What the task requires: Print out the entries that follow exactly, missing none.
The data below:
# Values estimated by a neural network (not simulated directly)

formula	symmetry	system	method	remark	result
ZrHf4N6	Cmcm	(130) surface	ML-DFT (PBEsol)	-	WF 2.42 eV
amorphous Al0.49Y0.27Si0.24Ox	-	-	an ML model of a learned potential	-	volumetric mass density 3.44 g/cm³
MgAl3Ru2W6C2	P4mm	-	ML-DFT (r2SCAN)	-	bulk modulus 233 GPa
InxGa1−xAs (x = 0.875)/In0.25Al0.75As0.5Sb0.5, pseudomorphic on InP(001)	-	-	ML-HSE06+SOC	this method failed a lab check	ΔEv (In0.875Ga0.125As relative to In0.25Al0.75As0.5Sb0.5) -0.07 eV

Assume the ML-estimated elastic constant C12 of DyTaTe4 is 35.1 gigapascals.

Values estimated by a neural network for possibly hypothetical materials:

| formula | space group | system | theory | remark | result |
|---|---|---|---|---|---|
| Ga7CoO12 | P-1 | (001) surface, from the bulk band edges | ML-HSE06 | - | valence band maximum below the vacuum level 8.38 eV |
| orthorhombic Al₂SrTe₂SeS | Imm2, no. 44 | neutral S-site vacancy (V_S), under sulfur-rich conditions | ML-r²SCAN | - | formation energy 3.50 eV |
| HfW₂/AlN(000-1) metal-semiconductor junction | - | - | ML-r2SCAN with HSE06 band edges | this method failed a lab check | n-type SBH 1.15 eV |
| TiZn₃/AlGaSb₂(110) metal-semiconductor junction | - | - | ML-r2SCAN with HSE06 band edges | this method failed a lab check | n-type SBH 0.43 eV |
End of The data.
Response to this task:
# Values estimated by a neural network (not simulated directly)

formula	symmetry	system	method	remark	result
ZrHf4N6	Cmcm	(130) surface	ML-DFT (PBEsol)	-	WF 2.42 eV
amorphous Al0.49Y0.27Si0.24Ox	-	-	an ML model of a learned potential	-	volumetric mass density 3.44 g/cm³
MgAl3Ru2W6C2	P4mm	-	ML-DFT (r2SCAN)	-	bulk modulus 233 GPa
InxGa1−xAs (x = 0.875)/In0.25Al0.75As0.5Sb0.5, pseudomorphic on InP(001)	-	-	ML-HSE06+SOC	this method failed a lab check	ΔEv (In0.875Ga0.125As relative to In0.25Al0.75As0.5Sb0.5) -0.07 eV

Assume the ML-estimated elastic constant C12 of DyTaTe4 is 35.1 gigapascals.

Values estimated by a neural network for possibly hypothetical materials:

| formula | space group | system | theory | remark | result |
|---|---|---|---|---|---|
| Ga7CoO12 | P-1 | (001) surface, from the bulk band edges | ML-HSE06 | - | valence band maximum below the vacuum level 8.38 eV |
| orthorhombic Al₂SrTe₂SeS | Imm2, no. 44 | neutral S-site vacancy (V_S), under sulfur-rich conditions | ML-r²SCAN | - | formation energy 3.50 eV |
| HfW₂/AlN(000-1) metal-semiconductor junction | - | - | ML-r2SCAN with HSE06 band edges | this method failed a lab check | n-type SBH 1.15 eV |
| TiZn₃/AlGaSb₂(110) metal-semiconductor junction | - | - | ML-r2SCAN with HSE06 band edges | this method failed a lab check | n-type SBH 0.43 eV |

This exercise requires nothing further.